Requirement. Would you write out all of the data exactly as it appears below?

══ Material for this task

Simulation summary

We ran DFT (PBEsol) on a (110) slab of Pb<sub>3</sub>SeTe<sub>2</sub> in I4/mmm (6.3 Å film) and found that its nearest-neighbor distance averaged over all atoms is 2.921 Å, its geometric slab thickness excluding atomic radii is 3.409 Å and its smallest interatomic separation is 2.774 Å.
When a (10-11) slab of hcp iron (5.6 Å film) is calculated with DFT (PBE) (remark: doubtful), the nearest-neighbor distance averaged over all atoms is 2.334 Å, the geometric slab thickness excluding atomic radii is 3.902 Å and the smallest interatomic separation is 2.308 Å.
When a (11-20) slab of CuPt-ordered InGaSb<sub>2</sub> in R3m (6.7 Å film) is calculated with DFT (PBEsol), the nearest-neighbor distance averaged over all atoms is 2.695 Å, the geometric slab thickness excluding atomic radii is 5.182 Å and the smallest interatomic separation is 2.636 Å.
We ran DFT (r2SCAN) on a two-dimensional crystal of Ga<sub>6</sub>TeSe<sub>2</sub>S<sub>3</sub> and found that its nearest-neighbor distance averaged over all atoms is 2.422 Å, its distance between the outermost atomic planes is 4.853 Å, its cell length a is 6.484 Å, its mean bond length at the Te site for 3-fold coordination is 2.622 Å and its mean bond length at the Se site for 3-fold coordination is 2.436 Å.
When a two-dimensional crystal of beta-hafnium nitride iodide (2 layers) is calculated with PBE+D3(BJ), the nearest-neighbor distance averaged over all atoms is 2.443 Å, the distance between the outermost atomic planes is 17.34 Å and the mean layer spacing is 10.41 Å.
We ran rev-vdW-DF2 on a two-dimensional crystal of MoSeTe in P-3m1 (2 layers) and found that its nearest-neighbor distance averaged over all atoms is 2.609 Å, its distance between the outermost atomic planes is 10.45 Å and its mean layer spacing is 7.032 Å.
We ran DFT (PBE) on a (110) slab of GeSiO<sub>4</sub> in C222<sub>1</sub> (10.2 Å film) and found that its nearest-neighbor distance averaged over all atoms is 1.678 Å, its geometric slab thickness excluding atomic radii is 6.933 Å and its smallest interatomic separation is 1.641 Å.
We ran PBE+D3(BJ) on a sheet of Al2SeS in P63mc (2 layers) and found that its nearest-neighbor distance averaged over all atoms is 2.385 Å, its distance between the outermost atomic planes is 12.85 Å and its mean layer spacing is 8.028 Å.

Computed values

K2H2SeS (space group P1); DFT (PBEsol); E_mix (ref. KHSe and KHS, both Cc): 0.738 meV per atom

DFT results

1. EtI adsorbed on bare θ-TaN(0001), ending in Ta, coverage 1.12 per nm², intact: vdW-DF2 (remark: the surface is metastable, as it has a lower form; at best metastable, as a reacted form is lower in r2SCAN+rVV10) shortest bond from adsorbate I to surface Ta 2.92 Å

Calculations on a Hf_{Ta} center (site 3 of 4) in trigonal C3Ta4V2 (P3m1, no. 156) (1 in 16) with PBEsol yield a substitution energy of 0.18 eV.

Calculations on a Re_{In} center in orthorhombic indium monosulfide (Pnnm, no. 58) (1 in 16) with PET-OMat-S (machine-learned potential) yield a substitution energy of 2.75 eV.

With PET-OMat-S (machine-learned potential), we obtain for a Nb_{Ti} center in orthorhombic B4HfTi2 (Immm, no. 71) (1 in 10) a substitution energy of 0.06 eV.

With HSE06, we obtain for Cu substituting for Pd (6-fold site) in Pd2TlSe3 (P-3m1) (1 in 12) (remark: doubtful: it includes the strain energy of another functional's geometry) a substitution energy of 1.83 eV.

Calculations on a Si_{Ti} center in B2 RuTi (1 in 16) with PBEsol yield a substitution energy of -0.38 eV.

With PET-OMat-S (machine-learned potential), we obtain for an Ir_{Pd} center in tetragonal Co3Pd (P4/mmm, no. 123) (1 in 8) a substitution energy of 0.17 eV.

Calculations on an As_{S} center (site 3 of 3) in monoclinic S2Se2SnTi (Cm, no. 8) (1 in 12) with r²SCAN yield a substitution energy of 1.61 eV.

With r²SCAN, we obtain for Ni substituting for Pd (site 3 of 3) in vysotskite (PdS) (P42/m) (1 in 16) a substitution energy of 0.24 eV.

With vdW-DF-C09, we obtain for As substituting for Si in stannite Cu2ZnSiTe4 (I-42m) (1 in 4) (remark: doubtful: it includes the strain energy of another functional's geometry) a substitution energy of 0.76 eV.

Calculations on a S_{Te} center in tetragonal Nb3Te2 (I4/mmm, no. 139) (1 in 10) with r2SCAN+D3(BJ) yield a substitution energy of -1.13 eV.

With PBEsol, we obtain for a Mn_{Ir} center in tetragonal IrNi2Zn4 (I4/mmm, no. 139) (1 in 4) a substitution energy of 1.32 eV.

Calculations on a Mn_{V} center in orthorhombic CuPd2V (Fmmm, no. 69) (1 in 8) with r²SCAN yield a substitution energy of -0.29 eV.

With PBEsol, we obtain for a Bi_{Se} center (next to 3 Zr) in monoclinic HfS2Se2Zr (P2/m, no. 10) (1 in 8) (remark: doubtful: it includes the strain energy of another functional's geometry) a substitution energy of 2.39 eV.

With PET-MAD-S 1.6 (machine-learned potential), we obtain for a Si_{As} center (site 1 of 3) in orthorhombic As5In8N3 (Pmm2, no. 25) (1 in 10) a substitution energy of 1.65 eV.

With PBEsol, we obtain for a Na_{Ca} center (11-fold site) in orthorhombic Ca3OSi (Imma, no. 74) (1 in 18) a substitution energy of 1.24 eV.

Calculations on a Cu_{Mg} center in trigonal ordered Mg0.25Cd0.75S (P3m1, no. 156) (1 in 4) with HSE06 (remark: doubtful: it includes the strain energy of another functional's geometry) yield a substitution energy of 3.42 eV.

With PBEsol, we obtain for a Cu_{Pd} center (site 1 of 4) in triclinic NbPd8Ti2 (P-1, no. 2) (1 in 24) a substitution energy of 0.65 eV.

Calculations on an Ag_{Mg} center in tetragonal B4Co4MgSc (P4/mmm, no. 123) (1 in 4) with r2SCAN+rVV10 yield a substitution energy of 1.39 eV.

Calculations on Mn substituting for W in WMo2Al (P42/mmc) (1 in 8) with PBEsol yield a substitution energy of 0.20 eV.

With PBEsol, we obtain for a Ta_{V} center in pyrochlore O7V2Y2 (1 in 8) a substitution energy of -1.99 eV.

With PBEsol, we obtain for a Te_{Se} center (site 1 of 2) in monoclinic SbSc5Se4 (C2/m, no. 12) (1 in 12) a substitution energy of 0.97 eV.

With PBEsol, we obtain for a S_{O} center in tetragonal Cl5Fr2OW (I4mm, no. 107) (1 in 4) a substitution energy of 2.53 eV.

Calculations on an Al_{Ge} center (site 3 of 3) in trigonal Co6Ge6Li (P-31m, no. 162) (1 in 18) with HSE06 yield a substitution energy of 0.01 eV.

With optB88-vdW, we obtain for Cd substituting for Ca in CaRhGe3 (I4mm) (1 in 5) (remark: doubtful: it includes the strain energy of another functional's geometry) a substitution energy of 2.91 eV.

- pyrite-type NiP2: DFT (LDA) bulk modulus B 178 GPa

════

Exercise answer.
Simulation summary

We ran DFT (PBEsol) on a (110) slab of Pb<sub>3</sub>SeTe<sub>2</sub> in I4/mmm (6.3 Å film) and found that its nearest-neighbor distance averaged over all atoms is 2.921 Å, its geometric slab thickness excluding atomic radii is 3.409 Å and its smallest interatomic separation is 2.774 Å.
When a (10-11) slab of hcp iron (5.6 Å film) is calculated with DFT (PBE) (remark: doubtful), the nearest-neighbor distance averaged over all atoms is 2.334 Å, the geometric slab thickness excluding atomic radii is 3.902 Å and the smallest interatomic separation is 2.308 Å.
When a (11-20) slab of CuPt-ordered InGaSb<sub>2</sub> in R3m (6.7 Å film) is calculated with DFT (PBEsol), the nearest-neighbor distance averaged over all atoms is 2.695 Å, the geometric slab thickness excluding atomic radii is 5.182 Å and the smallest interatomic separation is 2.636 Å.
We ran DFT (r2SCAN) on a two-dimensional crystal of Ga<sub>6</sub>TeSe<sub>2</sub>S<sub>3</sub> and found that its nearest-neighbor distance averaged over all atoms is 2.422 Å, its distance between the outermost atomic planes is 4.853 Å, its cell length a is 6.484 Å, its mean bond length at the Te site for 3-fold coordination is 2.622 Å and its mean bond length at the Se site for 3-fold coordination is 2.436 Å.
When a two-dimensional crystal of beta-hafnium nitride iodide (2 layers) is calculated with PBE+D3(BJ), the nearest-neighbor distance averaged over all atoms is 2.443 Å, the distance between the outermost atomic planes is 17.34 Å and the mean layer spacing is 10.41 Å.
We ran rev-vdW-DF2 on a two-dimensional crystal of MoSeTe in P-3m1 (2 layers) and found that its nearest-neighbor distance averaged over all atoms is 2.609 Å, its distance between the outermost atomic planes is 10.45 Å and its mean layer spacing is 7.032 Å.
We ran DFT (PBE) on a (110) slab of GeSiO<sub>4</sub> in C222<sub>1</sub> (10.2 Å film) and found that its nearest-neighbor distance averaged over all atoms is 1.678 Å, its geometric slab thickness excluding atomic radii is 6.933 Å and its smallest interatomic separation is 1.641 Å.
We ran PBE+D3(BJ) on a sheet of Al2SeS in P63mc (2 layers) and found that its nearest-neighbor distance averaged over all atoms is 2.385 Å, its distance between the outermost atomic planes is 12.85 Å and its mean layer spacing is 8.028 Å.

Computed values

K2H2SeS (space group P1); DFT (PBEsol); E_mix (ref. KHSe and KHS, both Cc): 0.738 meV per atom

DFT results

1. EtI adsorbed on bare θ-TaN(0001), ending in Ta, coverage 1.12 per nm², intact: vdW-DF2 (remark: the surface is metastable, as it has a lower form; at best metastable, as a reacted form is lower in r2SCAN+rVV10) shortest bond from adsorbate I to surface Ta 2.92 Å

Calculations on a Hf_{Ta} center (site 3 of 4) in trigonal C3Ta4V2 (P3m1, no. 156) (1 in 16) with PBEsol yield a substitution energy of 0.18 eV.

Calculations on a Re_{In} center in orthorhombic indium monosulfide (Pnnm, no. 58) (1 in 16) with PET-OMat-S (machine-learned potential) yield a substitution energy of 2.75 eV.

With PET-OMat-S (machine-learned potential), we obtain for a Nb_{Ti} center in orthorhombic B4HfTi2 (Immm, no. 71) (1 in 10) a substitution energy of 0.06 eV.

With HSE06, we obtain for Cu substituting for Pd (6-fold site) in Pd2TlSe3 (P-3m1) (1 in 12) (remark: doubtful: it includes the strain energy of another functional's geometry) a substitution energy of 1.83 eV.

Calculations on a Si_{Ti} center in B2 RuTi (1 in 16) with PBEsol yield a substitution energy of -0.38 eV.

With PET-OMat-S (machine-learned potential), we obtain for an Ir_{Pd} center in tetragonal Co3Pd (P4/mmm, no. 123) (1 in 8) a substitution energy of 0.17 eV.

Calculations on an As_{S} center (site 3 of 3) in monoclinic S2Se2SnTi (Cm, no. 8) (1 in 12) with r²SCAN yield a substitution energy of 1.61 eV.

With r²SCAN, we obtain for Ni substituting for Pd (site 3 of 3) in vysotskite (PdS) (P42/m) (1 in 16) a substitution energy of 0.24 eV.

With vdW-DF-C09, we obtain for As substituting for Si in stannite Cu2ZnSiTe4 (I-42m) (1 in 4) (remark: doubtful: it includes the strain energy of another functional's geometry) a substitution energy of 0.76 eV.

Calculations on a S_{Te} center in tetragonal Nb3Te2 (I4/mmm, no. 139) (1 in 10) with r2SCAN+D3(BJ) yield a substitution energy of -1.13 eV.

With PBEsol, we obtain for a Mn_{Ir} center in tetragonal IrNi2Zn4 (I4/mmm, no. 139) (1 in 4) a substitution energy of 1.32 eV.

Calculations on a Mn_{V} center in orthorhombic CuPd2V (Fmmm, no. 69) (1 in 8) with r²SCAN yield a substitution energy of -0.29 eV.

With PBEsol, we obtain for a Bi_{Se} center (next to 3 Zr) in monoclinic HfS2Se2Zr (P2/m, no. 10) (1 in 8) (remark: doubtful: it includes the strain energy of another functional's geometry) a substitution energy of 2.39 eV.

With PET-MAD-S 1.6 (machine-learned potential), we obtain for a Si_{As} center (site 1 of 3) in orthorhombic As5In8N3 (Pmm2, no. 25) (1 in 10) a substitution energy of 1.65 eV.

With PBEsol, we obtain for a Na_{Ca} center (11-fold site) in orthorhombic Ca3OSi (Imma, no. 74) (1 in 18) a substitution energy of 1.24 eV.

Calculations on a Cu_{Mg} center in trigonal ordered Mg0.25Cd0.75S (P3m1, no. 156) (1 in 4) with HSE06 (remark: doubtful: it includes the strain energy of another functional's geometry) yield a substitution energy of 3.42 eV.

With PBEsol, we obtain for a Cu_{Pd} center (site 1 of 4) in triclinic NbPd8Ti2 (P-1, no. 2) (1 in 24) a substitution energy of 0.65 eV.

Calculations on an Ag_{Mg} center in tetragonal B4Co4MgSc (P4/mmm, no. 123) (1 in 4) with r2SCAN+rVV10 yield a substitution energy of 1.39 eV.

Calculations on Mn substituting for W in WMo2Al (P42/mmc) (1 in 8) with PBEsol yield a substitution energy of 0.20 eV.

With PBEsol, we obtain for a Ta_{V} center in pyrochlore O7V2Y2 (1 in 8) a substitution energy of -1.99 eV.

With PBEsol, we obtain for a Te_{Se} center (site 1 of 2) in monoclinic SbSc5Se4 (C2/m, no. 12) (1 in 12) a substitution energy of 0.97 eV.

With PBEsol, we obtain for a S_{O} center in tetragonal Cl5Fr2OW (I4mm, no. 107) (1 in 4) a substitution energy of 2.53 eV.

Calculations on an Al_{Ge} center (site 3 of 3) in trigonal Co6Ge6Li (P-31m, no. 162) (1 in 18) with HSE06 yield a substitution energy of 0.01 eV.

With optB88-vdW, we obtain for Cd substituting for Ca in CaRhGe3 (I4mm) (1 in 5) (remark: doubtful: it includes the strain energy of another functional's geometry) a substitution energy of 2.91 eV.

- pyrite-type NiP2: DFT (LDA) bulk modulus B 178 GPa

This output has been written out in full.